Use the entries below and reproduce exactly the lines from the one containing "ML-r2SCAN gives monoclinic" down to the one containing "ML-r2SCAN gives tetragonal YAsCoGe", both of them included.
-------- The data --------
Output of a DFT surrogate for known or invented materials (not calculations):

ML-r2SCAN gives trigonal SrNb2ZnGa2 [P-3m1] a highest plasma frequency of 3.62 eV.
ML-r2SCAN gives orthorhombic Sr3Rh4Zn4 [Immm] a highest plasma frequency of 3.43 eV.
ML-r2SCAN predicts that rhombohedral Ti2W5 [R-3m] has a highest plasma frequency of 5.74 eV.
ML-r2SCAN+rVV10 gives Sn3SbTe4 [I4/mmm] a highest plasma frequency of 4.48 eV.
ML-r2SCAN predicts that PrIn6Si [P4/mmm] has a highest plasma frequency of 5.86 eV.
ML-r2SCAN predicts that Hf3Rh4Ga4 [Immm] has a highest plasma frequency of 4.89 eV.
ML-r2SCAN predicts that hexagonal Y3PdGa5 [P-62m] has a highest plasma frequency of 3.00 eV.
ML-r2SCAN predicts that trigonal Sr3NbAg2GeAu4 [P-3m1] has a highest plasma frequency of 3.37 eV.
ML-r2SCAN predicts that orthorhombic YCo2NiPd2 [Amm2] has a highest plasma frequency of 4.06 eV.
ML-r2SCAN predicts that tetragonal Ca2Er2N3 [P4/nbm] has a highest plasma frequency of 1.81 eV.
ML-r2SCAN predicts that Ba3Np2ZrS6 [C2/m] has a highest plasma frequency of 2.56 eV.
ML-r2SCAN gives ScMgGeAs [Cmcm] a highest plasma frequency of 5.22 eV.
ML-r2SCAN gives triclinic ScMgHfRu [P1] a highest plasma frequency of 2.64 eV.
ML-r2SCAN+rVV10 predicts that tetragonal Sc5Co2Bi [P4/mmm] has a highest plasma frequency of 2.16 eV.
ML-r2SCAN gives monoclinic Sr2Mg6Al [C2/m] a highest plasma frequency of 4.29 eV.
ML-r2SCAN predicts that trigonal CaCu22Ni2Sn [P3m1] has a highest plasma frequency of 5.06 eV.
ML-r2SCAN predicts that orthorhombic La3Ir4Au4 [Immm] has a highest plasma frequency of 3.31 eV.
ML-r2SCAN predicts that orthorhombic ScAlZn [Pnma] has a highest plasma frequency of 4.03 eV.
ML-r2SCAN gives tetragonal BaMn3Co8Sn3As2 [P4/mmm] a highest plasma frequency of 3.13 eV.
ML-r2SCAN gives WSiNi2 [Cmcm] a highest plasma frequency of 3.31 eV.
ML-r2SCAN gives Mn2Ni8Pd [I4/mmm] a highest plasma frequency of 5.08 eV.
ML-r2SCAN predicts that rhombohedral Ba3Rh2Pt7 [R-3m] has a highest plasma frequency of 3.43 eV.
ML-r2SCAN gives tetragonal YAsCoGe [I-4m2] a highest plasma frequency of 4.03 eV.
ML-r2SCAN gives ZnLa5Al4 [I4] a highest plasma frequency of 2.71 eV.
--------
**Exercise output**
ML-r2SCAN gives monoclinic Sr2Mg6Al [C2/m] a highest plasma frequency of 4.29 eV.
ML-r2SCAN predicts that trigonal CaCu22Ni2Sn [P3m1] has a highest plasma frequency of 5.06 eV.
ML-r2SCAN predicts that orthorhombic La3Ir4Au4 [Immm] has a highest plasma frequency of 3.31 eV.
ML-r2SCAN predicts that orthorhombic ScAlZn [Pnma] has a highest plasma frequency of 4.03 eV.
ML-r2SCAN gives tetragonal BaMn3Co8Sn3As2 [P4/mmm] a highest plasma frequency of 3.13 eV.
ML-r2SCAN gives WSiNi2 [Cmcm] a highest plasma frequency of 3.31 eV.
ML-r2SCAN gives Mn2Ni8Pd [I4/mmm] a highest plasma frequency of 5.08 eV.
ML-r2SCAN predicts that rhombohedral Ba3Rh2Pt7 [R-3m] has a highest plasma frequency of 3.43 eV.
ML-r2SCAN gives tetragonal YAsCoGe [I-4m2] a highest plasma frequency of 4.03 eV.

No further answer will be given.